How to complete this task —
Print nothing but the lines below starting at the line that holds "La2Ag3ZnSn4 in C2/m, monoclinic" and ending at the line that holds "Y2ZrAu6 in C2/m, monoclinic", including both, each exactly as written.

[Collected data entries]
▼
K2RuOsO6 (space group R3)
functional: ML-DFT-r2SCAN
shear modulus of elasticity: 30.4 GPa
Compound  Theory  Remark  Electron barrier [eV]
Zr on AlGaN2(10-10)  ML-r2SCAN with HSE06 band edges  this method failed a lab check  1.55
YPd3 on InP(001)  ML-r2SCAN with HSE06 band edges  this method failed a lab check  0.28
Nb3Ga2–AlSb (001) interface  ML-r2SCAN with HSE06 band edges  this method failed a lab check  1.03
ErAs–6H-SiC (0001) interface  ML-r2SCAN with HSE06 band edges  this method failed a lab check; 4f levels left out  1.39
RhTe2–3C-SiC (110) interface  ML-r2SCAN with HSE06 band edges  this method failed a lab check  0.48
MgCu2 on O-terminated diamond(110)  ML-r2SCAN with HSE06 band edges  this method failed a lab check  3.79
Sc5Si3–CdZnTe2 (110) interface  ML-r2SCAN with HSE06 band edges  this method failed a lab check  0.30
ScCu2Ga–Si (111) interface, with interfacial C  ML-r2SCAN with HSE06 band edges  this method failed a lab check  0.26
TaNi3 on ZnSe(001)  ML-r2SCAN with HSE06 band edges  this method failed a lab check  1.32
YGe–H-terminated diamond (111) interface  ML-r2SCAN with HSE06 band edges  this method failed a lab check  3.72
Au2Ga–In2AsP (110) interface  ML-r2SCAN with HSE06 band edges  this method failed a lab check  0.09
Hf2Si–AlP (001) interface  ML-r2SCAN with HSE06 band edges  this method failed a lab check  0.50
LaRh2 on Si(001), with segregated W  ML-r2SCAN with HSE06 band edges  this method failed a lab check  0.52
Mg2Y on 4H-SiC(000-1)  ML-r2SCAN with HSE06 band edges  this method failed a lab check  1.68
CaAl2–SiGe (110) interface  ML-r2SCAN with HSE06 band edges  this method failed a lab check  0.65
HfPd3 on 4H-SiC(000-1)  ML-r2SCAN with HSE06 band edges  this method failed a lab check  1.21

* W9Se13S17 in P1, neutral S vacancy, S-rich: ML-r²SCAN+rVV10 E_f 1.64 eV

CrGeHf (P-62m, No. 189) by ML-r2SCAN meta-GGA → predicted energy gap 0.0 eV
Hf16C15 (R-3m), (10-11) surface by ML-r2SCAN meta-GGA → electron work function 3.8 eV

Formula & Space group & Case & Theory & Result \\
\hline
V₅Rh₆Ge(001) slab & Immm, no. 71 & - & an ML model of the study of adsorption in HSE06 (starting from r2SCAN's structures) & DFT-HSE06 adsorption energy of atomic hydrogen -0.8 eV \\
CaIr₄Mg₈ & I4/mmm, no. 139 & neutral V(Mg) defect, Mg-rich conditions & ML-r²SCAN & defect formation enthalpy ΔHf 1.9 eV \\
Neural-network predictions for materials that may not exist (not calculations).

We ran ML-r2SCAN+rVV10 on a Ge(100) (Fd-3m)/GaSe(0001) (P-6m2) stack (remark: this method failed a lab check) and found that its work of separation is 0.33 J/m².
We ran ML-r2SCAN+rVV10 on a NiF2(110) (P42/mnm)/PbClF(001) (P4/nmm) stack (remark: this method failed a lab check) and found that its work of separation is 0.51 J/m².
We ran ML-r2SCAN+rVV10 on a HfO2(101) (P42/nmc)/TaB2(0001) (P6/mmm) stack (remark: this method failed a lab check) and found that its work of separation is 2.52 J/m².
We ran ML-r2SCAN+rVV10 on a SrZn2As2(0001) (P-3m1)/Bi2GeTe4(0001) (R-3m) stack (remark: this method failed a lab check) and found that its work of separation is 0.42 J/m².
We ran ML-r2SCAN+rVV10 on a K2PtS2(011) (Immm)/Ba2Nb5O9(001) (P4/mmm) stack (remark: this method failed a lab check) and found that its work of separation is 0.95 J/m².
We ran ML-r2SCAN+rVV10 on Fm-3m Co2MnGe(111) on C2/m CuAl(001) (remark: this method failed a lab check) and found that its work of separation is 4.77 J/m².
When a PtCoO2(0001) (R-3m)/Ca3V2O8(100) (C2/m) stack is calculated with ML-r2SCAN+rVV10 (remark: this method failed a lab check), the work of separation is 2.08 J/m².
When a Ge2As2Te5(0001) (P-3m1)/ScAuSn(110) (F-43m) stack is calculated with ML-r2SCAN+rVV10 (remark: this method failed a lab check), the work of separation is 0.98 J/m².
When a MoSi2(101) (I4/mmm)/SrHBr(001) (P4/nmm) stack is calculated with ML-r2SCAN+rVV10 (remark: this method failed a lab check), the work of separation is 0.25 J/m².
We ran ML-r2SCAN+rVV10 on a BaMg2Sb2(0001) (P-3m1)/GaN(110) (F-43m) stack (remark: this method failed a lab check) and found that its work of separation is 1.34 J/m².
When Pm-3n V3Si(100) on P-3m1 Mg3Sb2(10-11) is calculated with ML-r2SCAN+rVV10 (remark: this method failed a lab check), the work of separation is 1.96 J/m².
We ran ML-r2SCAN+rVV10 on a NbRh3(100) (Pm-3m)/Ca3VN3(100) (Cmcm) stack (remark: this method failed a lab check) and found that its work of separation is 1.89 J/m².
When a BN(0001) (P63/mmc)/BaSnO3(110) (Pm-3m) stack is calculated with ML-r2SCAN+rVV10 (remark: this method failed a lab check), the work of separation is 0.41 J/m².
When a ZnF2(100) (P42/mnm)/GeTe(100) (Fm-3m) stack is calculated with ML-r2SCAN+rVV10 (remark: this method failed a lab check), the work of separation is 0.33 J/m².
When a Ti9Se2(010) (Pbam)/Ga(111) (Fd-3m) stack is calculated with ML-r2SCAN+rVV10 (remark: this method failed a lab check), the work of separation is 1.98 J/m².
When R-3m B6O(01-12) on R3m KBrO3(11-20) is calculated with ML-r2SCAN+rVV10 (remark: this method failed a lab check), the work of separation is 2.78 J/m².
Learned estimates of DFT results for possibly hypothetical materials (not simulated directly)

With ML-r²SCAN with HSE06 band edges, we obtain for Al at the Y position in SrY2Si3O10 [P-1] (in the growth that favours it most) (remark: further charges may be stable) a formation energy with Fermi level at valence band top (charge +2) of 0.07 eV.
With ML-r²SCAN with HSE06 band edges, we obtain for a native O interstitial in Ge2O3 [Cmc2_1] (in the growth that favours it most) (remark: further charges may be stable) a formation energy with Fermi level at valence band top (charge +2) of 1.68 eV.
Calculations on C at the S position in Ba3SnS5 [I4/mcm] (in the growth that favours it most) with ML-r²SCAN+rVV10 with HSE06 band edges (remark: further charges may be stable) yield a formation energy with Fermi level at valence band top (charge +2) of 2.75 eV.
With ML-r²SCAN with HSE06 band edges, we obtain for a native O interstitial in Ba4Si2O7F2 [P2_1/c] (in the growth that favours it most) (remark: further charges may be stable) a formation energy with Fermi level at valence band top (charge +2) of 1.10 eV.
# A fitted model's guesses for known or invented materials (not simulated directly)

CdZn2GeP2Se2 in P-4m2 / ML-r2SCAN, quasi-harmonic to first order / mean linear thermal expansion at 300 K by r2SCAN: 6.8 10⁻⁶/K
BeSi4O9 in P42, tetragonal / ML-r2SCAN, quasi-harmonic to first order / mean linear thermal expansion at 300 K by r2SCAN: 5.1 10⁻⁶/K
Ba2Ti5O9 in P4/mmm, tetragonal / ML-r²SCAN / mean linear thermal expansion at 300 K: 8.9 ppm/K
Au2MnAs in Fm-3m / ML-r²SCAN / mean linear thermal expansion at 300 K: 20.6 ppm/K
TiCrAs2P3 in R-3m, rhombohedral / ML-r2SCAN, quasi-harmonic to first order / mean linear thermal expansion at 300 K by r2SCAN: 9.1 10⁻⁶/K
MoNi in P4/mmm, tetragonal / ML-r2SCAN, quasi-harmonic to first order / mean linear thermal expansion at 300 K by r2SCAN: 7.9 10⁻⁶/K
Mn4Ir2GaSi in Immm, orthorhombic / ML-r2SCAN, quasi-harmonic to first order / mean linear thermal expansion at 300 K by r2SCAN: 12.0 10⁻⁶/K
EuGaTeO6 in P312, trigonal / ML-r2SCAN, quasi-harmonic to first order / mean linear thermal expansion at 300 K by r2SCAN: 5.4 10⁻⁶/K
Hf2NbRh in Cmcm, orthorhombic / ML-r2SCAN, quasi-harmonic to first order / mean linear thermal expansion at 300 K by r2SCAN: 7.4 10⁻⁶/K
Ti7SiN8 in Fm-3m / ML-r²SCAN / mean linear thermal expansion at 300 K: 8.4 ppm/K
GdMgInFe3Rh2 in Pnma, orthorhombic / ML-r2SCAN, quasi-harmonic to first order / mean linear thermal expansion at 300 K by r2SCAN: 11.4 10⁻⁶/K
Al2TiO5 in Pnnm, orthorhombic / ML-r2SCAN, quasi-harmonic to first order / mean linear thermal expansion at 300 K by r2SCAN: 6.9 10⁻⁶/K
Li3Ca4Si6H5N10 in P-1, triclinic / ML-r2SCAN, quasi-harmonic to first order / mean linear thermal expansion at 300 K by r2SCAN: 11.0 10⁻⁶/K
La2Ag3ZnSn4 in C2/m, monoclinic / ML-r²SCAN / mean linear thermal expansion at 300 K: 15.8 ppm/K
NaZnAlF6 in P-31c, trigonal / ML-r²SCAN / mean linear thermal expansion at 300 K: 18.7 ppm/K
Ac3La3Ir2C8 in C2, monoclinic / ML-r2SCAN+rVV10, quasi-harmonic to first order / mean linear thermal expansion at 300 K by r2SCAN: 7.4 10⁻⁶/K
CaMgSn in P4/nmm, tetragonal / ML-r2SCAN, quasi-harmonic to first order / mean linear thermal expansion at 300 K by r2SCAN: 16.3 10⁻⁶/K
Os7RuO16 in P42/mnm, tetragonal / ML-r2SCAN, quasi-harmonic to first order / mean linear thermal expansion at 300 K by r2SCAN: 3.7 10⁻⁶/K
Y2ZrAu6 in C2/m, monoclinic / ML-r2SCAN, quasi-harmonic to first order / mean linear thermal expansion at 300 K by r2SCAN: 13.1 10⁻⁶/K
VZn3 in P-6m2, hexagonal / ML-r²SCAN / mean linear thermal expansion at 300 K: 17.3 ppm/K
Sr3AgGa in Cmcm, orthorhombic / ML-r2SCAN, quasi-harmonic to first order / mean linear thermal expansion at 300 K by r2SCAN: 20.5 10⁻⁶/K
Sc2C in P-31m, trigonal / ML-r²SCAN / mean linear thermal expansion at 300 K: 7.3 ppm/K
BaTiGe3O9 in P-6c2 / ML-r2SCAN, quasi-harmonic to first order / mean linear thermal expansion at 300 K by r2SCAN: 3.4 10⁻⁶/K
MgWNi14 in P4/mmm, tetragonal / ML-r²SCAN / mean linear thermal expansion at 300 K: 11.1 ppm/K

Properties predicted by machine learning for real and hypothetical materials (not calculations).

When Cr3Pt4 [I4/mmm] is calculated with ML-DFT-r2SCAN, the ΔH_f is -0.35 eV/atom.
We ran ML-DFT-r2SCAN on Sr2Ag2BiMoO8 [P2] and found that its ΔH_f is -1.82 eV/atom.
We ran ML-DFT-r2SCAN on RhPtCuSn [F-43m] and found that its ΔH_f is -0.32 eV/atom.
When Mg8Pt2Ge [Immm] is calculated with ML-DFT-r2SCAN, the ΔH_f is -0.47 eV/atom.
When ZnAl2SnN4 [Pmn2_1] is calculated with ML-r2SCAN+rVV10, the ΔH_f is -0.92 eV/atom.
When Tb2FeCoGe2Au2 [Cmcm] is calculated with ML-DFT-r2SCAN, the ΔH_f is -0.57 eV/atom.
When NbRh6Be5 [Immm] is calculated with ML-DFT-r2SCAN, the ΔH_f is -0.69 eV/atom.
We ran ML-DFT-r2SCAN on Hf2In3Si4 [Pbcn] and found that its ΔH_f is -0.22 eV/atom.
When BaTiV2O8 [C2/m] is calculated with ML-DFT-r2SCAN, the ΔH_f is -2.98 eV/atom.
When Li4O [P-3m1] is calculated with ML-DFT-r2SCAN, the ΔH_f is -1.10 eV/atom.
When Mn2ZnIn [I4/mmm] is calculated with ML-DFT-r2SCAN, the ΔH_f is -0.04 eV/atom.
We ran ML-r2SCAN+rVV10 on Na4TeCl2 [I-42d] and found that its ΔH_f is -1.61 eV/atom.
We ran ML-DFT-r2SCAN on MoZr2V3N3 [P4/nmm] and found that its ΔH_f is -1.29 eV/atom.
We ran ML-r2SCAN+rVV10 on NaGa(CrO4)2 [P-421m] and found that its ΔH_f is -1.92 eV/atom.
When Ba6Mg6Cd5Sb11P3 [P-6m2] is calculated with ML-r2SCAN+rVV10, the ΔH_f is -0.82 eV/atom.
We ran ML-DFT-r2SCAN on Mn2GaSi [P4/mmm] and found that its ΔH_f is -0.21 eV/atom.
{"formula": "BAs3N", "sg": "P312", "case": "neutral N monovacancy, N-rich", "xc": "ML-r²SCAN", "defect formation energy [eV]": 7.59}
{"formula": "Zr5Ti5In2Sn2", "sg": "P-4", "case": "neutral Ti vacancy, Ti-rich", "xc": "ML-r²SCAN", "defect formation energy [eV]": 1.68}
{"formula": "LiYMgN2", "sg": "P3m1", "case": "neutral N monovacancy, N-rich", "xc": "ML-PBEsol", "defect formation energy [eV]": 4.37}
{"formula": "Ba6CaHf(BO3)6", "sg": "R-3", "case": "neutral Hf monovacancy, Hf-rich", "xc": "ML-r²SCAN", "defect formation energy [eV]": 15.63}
▲
Exercise solution —
La2Ag3ZnSn4 in C2/m, monoclinic / ML-r²SCAN / mean linear thermal expansion at 300 K: 15.8 ppm/K
NaZnAlF6 in P-31c, trigonal / ML-r²SCAN / mean linear thermal expansion at 300 K: 18.7 ppm/K
Ac3La3Ir2C8 in C2, monoclinic / ML-r2SCAN+rVV10, quasi-harmonic to first order / mean linear thermal expansion at 300 K by r2SCAN: 7.4 10⁻⁶/K
CaMgSn in P4/nmm, tetragonal / ML-r2SCAN, quasi-harmonic to first order / mean linear thermal expansion at 300 K by r2SCAN: 16.3 10⁻⁶/K
Os7RuO16 in P42/mnm, tetragonal / ML-r2SCAN, quasi-harmonic to first order / mean linear thermal expansion at 300 K by r2SCAN: 3.7 10⁻⁶/K
Y2ZrAu6 in C2/m, monoclinic / ML-r2SCAN, quasi-harmonic to first order / mean linear thermal expansion at 300 K by r2SCAN: 13.1 10⁻⁶/K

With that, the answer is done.